--- Your task ---
Below are records. Find each line in them that holds the word "layer" and copy it.

--- Data listing ---
Simulation summary

| crystal | case | theory | remark | result |
|---|---|---|---|---|
| Y-doped polar orthorhombic ZrO₂ (Pca2₁) with Y on 12.5% of cation sites and charge-compensating vacancies on 3.12% of O sites | coherently strained (111) film, +2% biaxial, disorder represented by one Zr₂₈Y₄O₆₂ quasirandom cell, single ferroelectric domain, 1-axis long, 3-axis parallel to the fluorite-referenced polarization | DFT-PBEsol | not checked against measurements; the polar phase is strongly distorted; a more distorted form of the stress-free polar phase is lower | piezoelectric stress coefficient e31 -0.64 C m⁻²; piezoelectric stress coefficient e32 -1.46 C m⁻²; piezoelectric stress coefficient e15 0.03 C m⁻²; piezoelectric stress coefficient e24 0.94 C m⁻² |
| polar orthorhombic ZrO₂ (space group Pca2_1) with 9.38% of the cations replaced by Al and 9.38% by V | fully relaxed, one Zr₂₆Al₃V₃O₆₄ special quasirandom structure (SQS), single-domain, x_1 along the long axis and x_3 along P, with P referenced to fluorite | DFT-PBEsol | not checked against measurements | piezoelectric stress coefficient e31 -1.46 C m⁻²; piezoelectric stress coefficient e32 -1.26 C m⁻²; piezoelectric stress coefficient e15 -0.15 C m⁻²; piezoelectric stress coefficient e24 0.78 C m⁻² |
| w-Al₀.₆₇Sc₀.₃₃N:B with B at 8.33% of cation sites | (0001) layer biaxially strained by +3%, one quasi-random Al₂₈Sc₁₆B₄N₄₈ structure, one polar domain | DFT-PBEsol | not checked against measurements | piezoelectric stress coefficient e31 -0.77 C m⁻²; piezoelectric stress coefficient e15 -0.09 C m⁻²; effective e31 of a clamped film -5.07 C m⁻² |
| wurtzite-structure GaN containing 16.7 at.% calcium and 16.7 at.% silicon relative to total cations | zero external stress, random alloy modelled by one Ga₃₂Ca₈Si₈N₄₈ SQS, no domain walls | DFT (LDA) | not checked against measurements | piezoelectric stress coefficient e31 -0.49 C m⁻²; piezoelectric stress coefficient e15 -0.34 C m⁻²; effective e31 of a clamped film -0.81 C m⁻² |
| polar orthorhombic (Pca21) Hf0.5Zr0.5O2 with Y on 12.5% of the cation sites, Ge on 6.25% of the cation sites and compensating vacancies on 3.12% of the O sites | stress-free, one quasi-random Hf13Zr13Y4Ge2O62 cell, single domain, axis 1 the long one and 3 along the polarization as counted from fluorite | DFT (LDA) | not checked against measurements | piezoelectric stress coefficient e31 -0.01 C m⁻²; piezoelectric stress coefficient e32 -1.00 C m⁻²; piezoelectric stress coefficient e15 0.09 C m⁻²; piezoelectric stress coefficient e24 0.79 C m⁻² |
| Sr-doped polar orthorhombic ZrO₂ (Pca2₁) with Sr on 3.12% of cation sites and charge-compensating vacancies on 1.56% of O sites | coherently strained (001) film, -2% biaxial, disorder represented by one Zr₃₁SrO₆₃ quasirandom cell, single ferroelectric domain, 1-axis long, 3-axis parallel to the fluorite-referenced polarization | r²SCAN+rVV10 | not checked against measurements | piezoelectric stress coefficient e31 -0.76 C m⁻²; piezoelectric stress coefficient e32 -2.12 C m⁻²; piezoelectric stress coefficient e15 -0.06 C m⁻²; piezoelectric stress coefficient e24 0.75 C m⁻² |
| Be-doped polar orthorhombic ZrO₂ (Pca2₁) with Be on 3.12% of cation sites and charge-compensating vacancies on 1.56% of O sites | coherently strained (111) film, 0% biaxial, disorder represented by one Zr₃₁BeO₆₃ quasirandom cell, single ferroelectric domain, 1-axis long, 3-axis parallel to the fluorite-referenced polarization | DFT (LDA) | not checked against measurements | piezoelectric stress coefficient e31 -0.56 C m⁻²; piezoelectric stress coefficient e32 -2.77 C m⁻²; piezoelectric stress coefficient e15 0.46 C m⁻²; piezoelectric stress coefficient e24 0.97 C m⁻² |
| polar orthorhombic ZrO₂ (space group Pca2_1) with 12.5% of the cations replaced by Ga and 12.5% by Ta | fully relaxed, one Zr₂₄Ga₄Ta₄O₆₄ special quasirandom structure (SQS), single-domain, x_1 along the long axis and x_3 along P, with P referenced to fluorite | DFT-PBEsol | not checked against measurements; linear only in small strains | piezoelectric stress coefficient e31 -3.62 C m⁻²; piezoelectric stress coefficient e32 -2.93 C m⁻²; piezoelectric stress coefficient e15 -0.50 C m⁻²; piezoelectric stress coefficient e24 0.95 C m⁻² |
| wurtzite-structure Al₀.₆₇Sc₀.₃₃N containing 8.33 at.% zinc and 8.33 at.% titanium relative to total cations | zero external stress, random alloy modelled by one Al₂₄Sc₁₆Ti₄Zn₄N₄₈ SQS, no domain walls | DFT-PBEsol | not checked against measurements | piezoelectric stress coefficient e31 -0.77 C m⁻²; piezoelectric stress coefficient e15 -0.19 C m⁻²; effective e31 of a clamped film -4.35 C m⁻² |
| Al-doped polar orthorhombic ZrO₂ (Pca2₁) with Al on 6.25% of cation sites and charge-compensating vacancies on 1.56% of O sites | coherently strained (111) film, -1% biaxial, disorder represented by one Zr₃₀Al₂O₆₃ quasirandom cell, single ferroelectric domain, 1-axis long, 3-axis parallel to the fluorite-referenced polarization | DFT-r2SCAN | not checked against measurements; the polar phase is strongly distorted | piezoelectric stress coefficient e31 -0.49 C m⁻²; piezoelectric stress coefficient e32 -2.33 C m⁻²; piezoelectric stress coefficient e15 0.06 C m⁻²; piezoelectric stress coefficient e24 1.09 C m⁻² |
| wurtzite-structure Al₀.₇₅Sc₀.₂₅N with 6.25% cation-site occupancy by zirconium and 2.08% charge-compensating metal-site vacancies | (0001) layer biaxially strained by +3%, one quasi-random Al₃₂Sc₁₂Zr₃N₄₈ structure, one polar domain | DFT (LDA) | not checked against measurements | piezoelectric stress coefficient e31 -0.77 C m⁻²; piezoelectric stress coefficient e15 -0.07 C m⁻²; effective e31 of a clamped film -5.19 C m⁻² |
| wurtzite AlN with Li on 16.7% of the cation sites and Ta on 16.7% of the cation sites | stress-free, one quasi-random Al32Li8Ta8N48 cell, single domain | r²SCAN+rVV10 | not checked against measurements | piezoelectric stress coefficient e31 -0.51 C m⁻²; piezoelectric stress coefficient e15 -0.11 C m⁻²; effective e31 of a clamped film -2.79 C m⁻² |
| Ca-doped polar orthorhombic HfO₂ (Pca2₁) with Ca on 3.12% of cation sites and charge-compensating vacancies on 1.56% of O sites | coherently strained (111) film, +3% biaxial, disorder represented by one Hf₃₁CaO₆₃ quasirandom cell, single ferroelectric domain, 1-axis long, 3-axis parallel to the fluorite-referenced polarization | DFT (LDA) | not checked against measurements | piezoelectric stress coefficient e31 -1.78 C m⁻²; piezoelectric stress coefficient e32 -1.53 C m⁻²; piezoelectric stress coefficient e15 -0.24 C m⁻²; piezoelectric stress coefficient e24 0.93 C m⁻² |
| Gd-doped polar orthorhombic Hf₀.₂₅Zr₀.₇₅O₂ (Pca2₁) with Gd on 12.5% of cation sites and charge-compensating vacancies on 3.12% of O sites | fully relaxed, one Zr₂₁Hf₇Gd₄O₆₂ special quasirandom structure (SQS), single-domain, x_1 along the long axis and x_3 along P, with P referenced to fluorite | r²SCAN+rVV10 | not checked against measurements; the polar phase is strongly distorted; a more distorted form of the stress-free polar phase is lower; linear only in small strains | piezoelectric stress coefficient e31 -1.48 C m⁻²; piezoelectric stress coefficient e32 -1.06 C m⁻²; piezoelectric stress coefficient e15 0.05 C m⁻²; piezoelectric stress coefficient e24 0.78 C m⁻² |
| polar orthorhombic (Pca21) ZrO2 with Sc on 6.25% of the cation sites and compensating vacancies on 1.56% of the O sites | (001) film at -3% biaxial strain, one quasi-random Zr30Sc2O63 cell, single domain, axis 1 the long one and 3 along the polarization as counted from fluorite | DFT (LDA) | not checked against measurements | piezoelectric stress coefficient e31 0.27 C m⁻²; piezoelectric stress coefficient e32 -2.10 C m⁻²; piezoelectric stress coefficient e15 0.15 C m⁻²; piezoelectric stress coefficient e24 1.08 C m⁻² |
| wurtzite-structure AlN containing 33.3 at.% calcium and 16.7 at.% tantalum relative to total cations | zero external stress, random alloy modelled by one Al₂₄Ca₁₆Ta₈N₄₈ SQS, no domain walls | DFT-PBEsol | not checked against measurements | piezoelectric stress coefficient e31 -0.41 C m⁻²; piezoelectric stress coefficient e15 -0.27 C m⁻²; effective e31 of a clamped film -2.15 C m⁻² |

Calculated properties

crystal & symmetry & case & theory & remark & result \\
\hline
LaInO$_3$ & P6$_3$/mmc & holes & r2SCAN with spin–orbit coupling & - & Seebeck coefficient α for a doping density of 1e+18/cm³ at 900 K 904 uV/K; Seebeck coefficient α for a doping density of 1e+19/cm³ at 900 K 706 uV/K; Seebeck coefficient α for a doping density of 1e+20/cm³ at 900 K 507 uV/K; Seebeck coefficient α for a doping density of 1e+21/cm³ at 900 K 308 uV/K \\
ordered CaSe$_{0.75}$S$_{0.25}$ & P4/mmm & holes & r2SCAN with spin–orbit coupling & - & Seebeck coefficient α for a doping density of 1e+18/cm³ at 900 K 638 uV/K; Seebeck coefficient α for a doping density of 1e+19/cm³ at 900 K 440 uV/K; Seebeck coefficient α for a doping density of 1e+20/cm³ at 900 K 248 uV/K; Seebeck coefficient α for a doping density of 1e+21/cm³ at 900 K 99 uV/K \\
Bi$_2$O$_2$S & P$\bar{3}$m1 & conduction electrons & HSE06 with spin–orbit coupling & - & Seebeck coefficient α for a doping density of 1e+18/cm³ at 900 K -712 uV/K; Seebeck coefficient α for a doping density of 1e+19/cm³ at 900 K -515 uV/K; Seebeck coefficient α for a doping density of 1e+20/cm³ at 900 K -327 uV/K; Seebeck coefficient α for a doping density of 1e+21/cm³ at 900 K -160 uV/K \\
AsSeI & P2$_1$/c & conduction electrons & HSE06 with spin–orbit coupling & - & Seebeck coefficient α for a doping density of 1e+18/cm³ at 900 K -671 uV/K; Seebeck coefficient α for a doping density of 1e+19/cm³ at 900 K -473 uV/K; Seebeck coefficient α for a doping density of 1e+20/cm³ at 900 K -280 uV/K; Seebeck coefficient α for a doping density of 1e+21/cm³ at 900 K -112 uV/K \\
Ca$_3$MoO$_6$ & R$\bar{3}$ & conduction electrons & r2SCAN with spin–orbit coupling & - & Seebeck coefficient α for a doping density of 1e+18/cm³ at 900 K -803 uV/K; Seebeck coefficient α for a doping density of 1e+19/cm³ at 900 K -604 uV/K; Seebeck coefficient α for a doping density of 1e+20/cm³ at 900 K -406 uV/K; Seebeck coefficient α for a doping density of 1e+21/cm³ at 900 K -209 uV/K \\
BiScTe$_3$ & R3m & holes & HSE06 with spin–orbit coupling & - & Seebeck coefficient α for a doping density of 1e+18/cm³ at 900 K 23 uV/K; Seebeck coefficient α for a doping density of 1e+19/cm³ at 900 K 62 uV/K; Seebeck coefficient α for a doping density of 1e+20/cm³ at 900 K 157 uV/K \\
Rb3SiF7 & P4/mbm & holes & r2SCAN with spin–orbit coupling & The holes are so heavy that they may hop rather than move in bands, which the calculation assumes & Seebeck coefficient α for a doping density of 1e+18/cm³ at 900 K 876 uV/K; Seebeck coefficient α for a doping density of 1e+19/cm³ at 900 K 678 uV/K; Seebeck coefficient α for a doping density of 1e+20/cm³ at 900 K 479 uV/K; Seebeck coefficient α for a doping density of 1e+21/cm³ at 900 K 278 uV/K \\
TbCl₂F & C2/c & holes & r2SCAN with spin–orbit coupling & - & Seebeck coefficient α for a doping density of 1e+18/cm³ at 900 K 821 uV/K; Seebeck coefficient α for a doping density of 1e+19/cm³ at 900 K 623 uV/K; Seebeck coefficient α for a doping density of 1e+20/cm³ at 900 K 424 uV/K; Seebeck coefficient α for a doping density of 1e+21/cm³ at 900 K 228 uV/K \\
SrBr$_2$ & Pnma & conduction electrons & HSE06 with spin–orbit coupling & - & Seebeck coefficient α for a doping density of 1e+18/cm³ at 900 K -502 uV/K; Seebeck coefficient α for a doping density of 1e+19/cm³ at 900 K -306 uV/K; Seebeck coefficient α for a doping density of 1e+20/cm³ at 900 K -133 uV/K \\
Ag$_6$MgF$_8$ & R$\bar{3}$ & holes & HSE06 with spin–orbit coupling & The holes are so heavy that they may hop rather than move in bands, which the calculation assumes & Seebeck coefficient α for a doping density of 1e+18/cm³ at 900 K 919 uV/K; Seebeck coefficient α for a doping density of 1e+19/cm³ at 900 K 720 uV/K; Seebeck coefficient α for a doping density of 1e+20/cm³ at 900 K 522 uV/K; Seebeck coefficient α for a doping density of 1e+21/cm³ at 900 K 323 uV/K \\
KTl & P6$_3$/mmc & conduction electrons & r2SCAN with spin–orbit coupling & The undoped crystal's own electrons and holes change the coefficient by 10 μV/K or more up to 10¹⁹ per cm³ at 300 K, up to 10²⁰ at 600 K and up to 10²⁰ at 900 K, and the second set's often at heavier doping and lower temperature too. Those values, of which some even have their sign reversed, hang on the overlap, and on giving electrons and holes the same relaxation time. r2SCAN can close a real gap. HSE06 gives these bands no gap & Seebeck coefficient α for a doping density of 1e+18/cm³ at 900 K -2 uV/K; Seebeck coefficient α for a doping density of 1e+19/cm³ at 900 K -7 uV/K; Seebeck coefficient α for a doping density of 1e+20/cm³ at 900 K -56 uV/K; Seebeck coefficient α for a doping density of 1e+21/cm³ at 900 K -131 uV/K \\
LaCuOS & P4/nmm & conduction electrons & HSE06 with spin–orbit coupling & - & Seebeck coefficient α for a doping density of 1e+18/cm³ at 900 K -613 uV/K; Seebeck coefficient α for a doping density of 1e+19/cm³ at 900 K -415 uV/K; Seebeck coefficient α for a doping density of 1e+20/cm³ at 900 K -226 uV/K; Seebeck coefficient α for a doping density of 1e+21/cm³ at 900 K -115 uV/K \\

DFT results

Formula, Space group, System, Theory, Result
Zr4N3, Cmmm, -1.2% biaxial strain in the (001) plane, DFT (r2SCAN), maximum first-shell bond length around nitrogen 2.296 angstrom; strain along the (001) plane normal 0.894 %
C14H16Cl2N2O6, #2, under 8 GPa, r2SCAN+D3(BJ), maximum first-shell bond length around nitrogen 1.015 angstrom; ΔV/V -21.98 %
C2H12Ga2N2, #14, under 1 GPa, HSE06+D3, maximum first-shell bond length around nitrogen 1.020 angstrom; ΔV/V -7.925 %
CH8N4O4Te, #2, under biaxial strain of +1% in the (100) plane, r2SCAN+D3(BJ), maximum first-shell bond length around nitrogen 1.069 angstrom; strain along the (100) plane normal -0.604 %
nitrogen, #15, under 4 GPa, HSE06+D3, maximum first-shell bond length around nitrogen 1.101 angstrom; ΔV/V -29.38 %
C16H8N2, #2, -, HSE06+D3, maximum first-shell bond length around nitrogen 1.157 angstrom
C10H14MgN4O8, #2, under 2 GPa, HSE06+D3, maximum first-shell bond length around nitrogen 1.325 angstrom; ΔV/V -8.241 %
C2H8ClN5O, #2, -4.5% axial strain in the [001] direction, r2SCAN+D3(BJ), maximum first-shell bond length around nitrogen 1.389 angstrom; strain averaged over the two transverse directions 2.654 %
| Compound | Case | Functional | Remark | ΔG(separated reactants → reactant complex) at 25 °C [kJ mol⁻¹] | Gibbs energy of the first transition state relative to the separated reactants (Si-C breaks and 2 H transfers, 25 °C) [kJ/mol] | G$_{INT}$ − ΣG(isolated reactants) at 25 °C for the bond-broken intermediate with the vacated site unoccupied [kJ mol⁻¹] | Relative free energy ΔG of transition state 2 (Si–F bond making accompanied by 2 H transfers) at 25 °C with the separated reactants taken as zero [kJ mol⁻¹] | Gibbs free energy of the product complex relative to the separated reactants at 25 °C [kJ mol⁻¹] |
|---|---|---|---|---|---|---|---|---|
| silicon–carbon bond cleavage by HF under aqueous conditions for SiC or SiCO modeled as the cluster Si(OH)$_{3}$-CH$_{2}$SiH$_{3}$ | 1 further explicit water, etchant at 1 mol/L, dissociative path | PBE0-D3(BJ)/SMD//B3LYP-D4 | this method missed its lab check | 17.8 | 157.5 | 118.3 | 149.7 | -73.6 |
Simulation summary

* Pr₂MgGe₂ [P4/mbm, tetragonal]: r2SCAN EFG tensor eigenvalue Vzz for Mg -0.33 ×10²¹ V/m², EFG asymmetry parameter η at the Mg site 0.00, absolute value of eQV_zz/h at the magnesium nucleus 1.59 MHz, highest Mg NQR frequency 0.476 MHz, EFG tensor eigenvalue Vzz for Ge -8.92 ×10²¹ V/m², EFG asymmetry parameter η at the Ge site 0.93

--- Exercise solution ---
| w-Al₀.₆₇Sc₀.₃₃N:B with B at 8.33% of cation sites | (0001) layer biaxially strained by +3%, one quasi-random Al₂₈Sc₁₆B₄N₄₈ structure, one polar domain | DFT-PBEsol | not checked against measurements | piezoelectric stress coefficient e31 -0.77 C m⁻²; piezoelectric stress coefficient e15 -0.09 C m⁻²; effective e31 of a clamped film -5.07 C m⁻² |
| wurtzite-structure Al₀.₇₅Sc₀.₂₅N with 6.25% cation-site occupancy by zirconium and 2.08% charge-compensating metal-site vacancies | (0001) layer biaxially strained by +3%, one quasi-random Al₃₂Sc₁₂Zr₃N₄₈ structure, one polar domain | DFT (LDA) | not checked against measurements | piezoelectric stress coefficient e31 -0.77 C m⁻²; piezoelectric stress coefficient e15 -0.07 C m⁻²; effective e31 of a clamped film -5.19 C m⁻² |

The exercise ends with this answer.